- WHAT THE EXERCISE ASKS: Write out the entries again exactly as they are given.

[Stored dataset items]
O -3.893 -6.963 -9.664
B -5.546 -17.404 -9.492
Hf -5.643 -13.221 -9.353
Hf -0.486 -8.023 -9.38
Hf -5.588 -2.817 -9.36
Hf -5.609 -8.03 -9.35
Zr -2.708 -5.447 -8.966
Zr -7.864 -15.841 -8.938
Zr -2.726 -15.785 -8.902
Zr -2.74 -10.654 -8.882
Zr -7.861 -10.63 -8.903
Zr -7.816 -5.437 -8.945
O 0.67 -9.54 -8.69
O -4.417 -14.659 -8.6
O -4.46 -9.534 -8.608
O -4.403 -4.305 -8.639
O -6.107 -17.004 -8.202
O -1.127 -6.566 -7.991
O -6.286 -11.756 -7.93
O -1.138 -11.788 -7.943
O -6.234 -6.554 -7.929
O -6.188 -1.365 -7.926
O -6.759 -14.27 -7.716
O -1.626 -14.278 -7.718
O -1.619 -9.063 -7.692
O -6.779 -9.032 -7.656
O -6.732 -3.856 -7.707
O -3.459 -16.51 -7.051
O 1.688 -11.317 -7.076
O -8.597 -6.18 -7.086
O -8.611 -11.314 -7.018
O -3.454 -11.305 -6.991
O -3.431 -6.089 -7.027
Zr -0.033 -10.195 -6.751
Zr -5.172 -15.388 -6.74
Zr -5.167 -10.174 -6.72
Zr -5.135 -4.966 -6.742
Hf -2.305 -18.018 -6.312
Hf -7.403 -12.794 -6.299
Hf -2.252 -12.811 -6.292
Hf -2.253 -7.593 -6.311
Hf -7.355 -7.537 -6.297
O -4.037 -19.103 -6.082
O 1.172 -8.675 -6.059
O -9.075 -13.902 -5.974
O -3.957 -13.92 -5.994
O -3.992 -8.659 -6.003
O -3.96 -3.441 -6.035
O -9.039 -8.838 -5.689
O -5.866 -16.918 -5.396
O -0.683 -6.482 -5.351
O -0.713 -16.903 -5.335
O -5.796 -11.707 -5.318
O -0.692 -11.688 -5.338
O -5.899 -6.487 -5.298
O -6.302 -14.334 -5.094
O -1.162 -14.341 -5.109
O -1.143 -9.124 -5.096
O -6.252 -3.914 -5.084
O -1.161 -3.906 -5.123
O -6.329 -9.122 -5.049
O -3.03 -1.69 -4.482
O -3.049 -17.355 -4.437
O -3.012 -12.156 -4.406
O 2.114 -12.125 -4.447
O -8.181 -12.021 -4.431
O -3.012 -6.926 -4.42
Hf -4.702 -13.274 -4.126
Hf 0.403 -13.211 -4.141
Hf -4.708 -8.009 -4.105
Hf 0.431 -8.025 -4.147
Hf -4.694 -2.82 -4.107
Zr -1.832 -15.849 -3.698
Zr -6.788 -10.705 -3.708
Zr -1.819 -10.631 -3.701
Zr -1.792 -5.425 -3.706
O -3.556 -14.756 -3.406
O 1.6 -14.705 -3.421
O -3.562 -9.524 -3.402
O 1.618 -9.495 -3.407
O -3.517 -4.31 -3.41
O -0.249 -16.973 -2.698
O -5.35 -11.775 -2.719
O -0.244 -11.76 -2.725
O -5.357 -6.562 -2.706
O -0.187 -6.559 -2.736
O -0.784 -19.468 -2.541
O -0.73 -14.253 -2.499
O -5.871 -14.244 -2.474
O -5.885 -9.068 -2.479
O -0.713 -9.057 -2.489
O -0.679 -3.85 -2.493
O -7.726 -11.205 -1.9
O -2.562 -16.495 -1.791
O -2.552 -11.289 -1.792
O -2.523 -6.101 -1.809
Zr 0.862 -15.366 -1.554
Zr -4.292 -15.388 -1.495
Zr -4.249 -10.168 -1.474
Zr 0.86 -10.201 -1.514
Zr -4.243 -4.994 -1.489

- OUTPUT OF THE EXERCISE:
O -3.893 -6.963 -9.664
B -5.546 -17.404 -9.492
Hf -5.643 -13.221 -9.353
Hf -0.486 -8.023 -9.38
Hf -5.588 -2.817 -9.36
Hf -5.609 -8.03 -9.35
Zr -2.708 -5.447 -8.966
Zr -7.864 -15.841 -8.938
Zr -2.726 -15.785 -8.902
Zr -2.74 -10.654 -8.882
Zr -7.861 -10.63 -8.903
Zr -7.816 -5.437 -8.945
O 0.67 -9.54 -8.69
O -4.417 -14.659 -8.6
O -4.46 -9.534 -8.608
O -4.403 -4.305 -8.639
O -6.107 -17.004 -8.202
O -1.127 -6.566 -7.991
O -6.286 -11.756 -7.93
O -1.138 -11.788 -7.943
O -6.234 -6.554 -7.929
O -6.188 -1.365 -7.926
O -6.759 -14.27 -7.716
O -1.626 -14.278 -7.718
O -1.619 -9.063 -7.692
O -6.779 -9.032 -7.656
O -6.732 -3.856 -7.707
O -3.459 -16.51 -7.051
O 1.688 -11.317 -7.076
O -8.597 -6.18 -7.086
O -8.611 -11.314 -7.018
O -3.454 -11.305 -6.991
O -3.431 -6.089 -7.027
Zr -0.033 -10.195 -6.751
Zr -5.172 -15.388 -6.74
Zr -5.167 -10.174 -6.72
Zr -5.135 -4.966 -6.742
Hf -2.305 -18.018 -6.312
Hf -7.403 -12.794 -6.299
Hf -2.252 -12.811 -6.292
Hf -2.253 -7.593 -6.311
Hf -7.355 -7.537 -6.297
O -4.037 -19.103 -6.082
O 1.172 -8.675 -6.059
O -9.075 -13.902 -5.974
O -3.957 -13.92 -5.994
O -3.992 -8.659 -6.003
O -3.96 -3.441 -6.035
O -9.039 -8.838 -5.689
O -5.866 -16.918 -5.396
O -0.683 -6.482 -5.351
O -0.713 -16.903 -5.335
O -5.796 -11.707 -5.318
O -0.692 -11.688 -5.338
O -5.899 -6.487 -5.298
O -6.302 -14.334 -5.094
O -1.162 -14.341 -5.109
O -1.143 -9.124 -5.096
O -6.252 -3.914 -5.084
O -1.161 -3.906 -5.123
O -6.329 -9.122 -5.049
O -3.03 -1.69 -4.482
O -3.049 -17.355 -4.437
O -3.012 -12.156 -4.406
O 2.114 -12.125 -4.447
O -8.181 -12.021 -4.431
O -3.012 -6.926 -4.42
Hf -4.702 -13.274 -4.126
Hf 0.403 -13.211 -4.141
Hf -4.708 -8.009 -4.105
Hf 0.431 -8.025 -4.147
Hf -4.694 -2.82 -4.107
Zr -1.832 -15.849 -3.698
Zr -6.788 -10.705 -3.708
Zr -1.819 -10.631 -3.701
Zr -1.792 -5.425 -3.706
O -3.556 -14.756 -3.406
O 1.6 -14.705 -3.421
O -3.562 -9.524 -3.402
O 1.618 -9.495 -3.407
O -3.517 -4.31 -3.41
O -0.249 -16.973 -2.698
O -5.35 -11.775 -2.719
O -0.244 -11.76 -2.725
O -5.357 -6.562 -2.706
O -0.187 -6.559 -2.736
O -0.784 -19.468 -2.541
O -0.73 -14.253 -2.499
O -5.871 -14.244 -2.474
O -5.885 -9.068 -2.479
O -0.713 -9.057 -2.489
O -0.679 -3.85 -2.493
O -7.726 -11.205 -1.9
O -2.562 -16.495 -1.791
O -2.552 -11.289 -1.792
O -2.523 -6.101 -1.809
Zr 0.862 -15.366 -1.554
Zr -4.292 -15.388 -1.495
Zr -4.249 -10.168 -1.474
Zr 0.86 -10.201 -1.514
Zr -4.243 -4.994 -1.489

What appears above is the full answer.